● ACTIVITY
The exercise calls for a faithful copy of all the data.

● INPUT DATA
Content starts
chalcopyrite CuBSe2 (I-42d) (temperature: 300, mass of: B, mass: 1.0) was studied in Boltzmann equation in r2SCAN, with B's mass set to 1, where its coherence fraction κ_C/(κ_P + κ_C) at 300 K from r2SCAN BTE calculations with one element's mass modified equals 2.15 %, its Γ_4ph/Γ_total of heat-carrying phonons at 300 K (r2SCAN, BTE, mass of one element changed) equals 6.8 %, its phonon mean free path at 50% cumulative lattice thermal conductivity at 300 K (BTE, r2SCAN, one element's mass changed) equals 118.2 nm, its BTE-calculated LTC along the a axis at 300 K using r2SCAN with one element assigned a different mass equals 7.22 W/m·K, its phonon thermal conductivity along the b axis at T = 300 K from r²SCAN Boltzmann transport calculations with the mass of one atomic species modified equals 7.22 W/m·K and its phonon thermal conductivity in the c direction at 300 K from the BTE with r2SCAN force constants and one element assigned a different mass equals 8.50 W/m·K.
Within Boltzmann equation in r2SCAN+rVV10, with Sn's mass set to 28.1, Al2Sn4O11 (P-1) (temperature: 300, mass of: Sn, mass: 28.1) is found to have a coherence fraction κ_C/(κ_P + κ_C) at 300 K from r2SCAN BTE calculations with one element's mass modified of 3.00 %, a Γ_4ph/Γ_total of heat-carrying phonons at 300 K (r2SCAN, BTE, mass of one element changed) of 5.0 %, a phonon mean free path at 50% cumulative lattice thermal conductivity at 300 K (BTE, r2SCAN, one element's mass changed) of 66.2 nm, a BTE-calculated LTC along the a axis at 300 K using r2SCAN with one element assigned a different mass of 19.92 W/m·K, a phonon thermal conductivity along the b axis at T = 300 K from r²SCAN Boltzmann transport calculations with the mass of one atomic species modified of 23.59 W/m·K and a phonon thermal conductivity in the c direction at 300 K from the BTE with r2SCAN force constants and one element assigned a different mass of 18.33 W/m·K.
Within Boltzmann equation in r2SCAN+rVV10, with Li's mass set to 63.5, chalcopyrite LiAlTe2 (temperature: 300, mass of: Li, mass: 63.5) is found to have a coherence fraction κ_C/(κ_P + κ_C) at 300 K from r2SCAN BTE calculations with one element's mass modified of 2.18 %, a Γ_4ph/Γ_total of heat-carrying phonons at 300 K (r2SCAN, BTE, mass of one element changed) of 14.4 %, a phonon mean free path at 50% cumulative lattice thermal conductivity at 300 K (BTE, r2SCAN, one element's mass changed) of 79.5 nm, a BTE-calculated LTC along the a axis at 300 K using r2SCAN with one element assigned a different mass of 3.45 W/m·K, a phonon thermal conductivity along the b axis at T = 300 K from r²SCAN Boltzmann transport calculations with the mass of one atomic species modified of 3.45 W/m·K and a phonon thermal conductivity in the c direction at 300 K from the BTE with r2SCAN force constants and one element assigned a different mass of 4.12 W/m·K.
Content ends
● SOLUTION TO THIS PROBLEM
chalcopyrite CuBSe2 (I-42d) (temperature: 300, mass of: B, mass: 1.0) was studied in Boltzmann equation in r2SCAN, with B's mass set to 1, where its coherence fraction κ_C/(κ_P + κ_C) at 300 K from r2SCAN BTE calculations with one element's mass modified equals 2.15 %, its Γ_4ph/Γ_total of heat-carrying phonons at 300 K (r2SCAN, BTE, mass of one element changed) equals 6.8 %, its phonon mean free path at 50% cumulative lattice thermal conductivity at 300 K (BTE, r2SCAN, one element's mass changed) equals 118.2 nm, its BTE-calculated LTC along the a axis at 300 K using r2SCAN with one element assigned a different mass equals 7.22 W/m·K, its phonon thermal conductivity along the b axis at T = 300 K from r²SCAN Boltzmann transport calculations with the mass of one atomic species modified equals 7.22 W/m·K and its phonon thermal conductivity in the c direction at 300 K from the BTE with r2SCAN force constants and one element assigned a different mass equals 8.50 W/m·K.
Within Boltzmann equation in r2SCAN+rVV10, with Sn's mass set to 28.1, Al2Sn4O11 (P-1) (temperature: 300, mass of: Sn, mass: 28.1) is found to have a coherence fraction κ_C/(κ_P + κ_C) at 300 K from r2SCAN BTE calculations with one element's mass modified of 3.00 %, a Γ_4ph/Γ_total of heat-carrying phonons at 300 K (r2SCAN, BTE, mass of one element changed) of 5.0 %, a phonon mean free path at 50% cumulative lattice thermal conductivity at 300 K (BTE, r2SCAN, one element's mass changed) of 66.2 nm, a BTE-calculated LTC along the a axis at 300 K using r2SCAN with one element assigned a different mass of 19.92 W/m·K, a phonon thermal conductivity along the b axis at T = 300 K from r²SCAN Boltzmann transport calculations with the mass of one atomic species modified of 23.59 W/m·K and a phonon thermal conductivity in the c direction at 300 K from the BTE with r2SCAN force constants and one element assigned a different mass of 18.33 W/m·K.
Within Boltzmann equation in r2SCAN+rVV10, with Li's mass set to 63.5, chalcopyrite LiAlTe2 (temperature: 300, mass of: Li, mass: 63.5) is found to have a coherence fraction κ_C/(κ_P + κ_C) at 300 K from r2SCAN BTE calculations with one element's mass modified of 2.18 %, a Γ_4ph/Γ_total of heat-carrying phonons at 300 K (r2SCAN, BTE, mass of one element changed) of 14.4 %, a phonon mean free path at 50% cumulative lattice thermal conductivity at 300 K (BTE, r2SCAN, one element's mass changed) of 79.5 nm, a BTE-calculated LTC along the a axis at 300 K using r2SCAN with one element assigned a different mass of 3.45 W/m·K, a phonon thermal conductivity along the b axis at T = 300 K from r²SCAN Boltzmann transport calculations with the mass of one atomic species modified of 3.45 W/m·K and a phonon thermal conductivity in the c direction at 300 K from the BTE with r2SCAN force constants and one element assigned a different mass of 4.12 W/m·K.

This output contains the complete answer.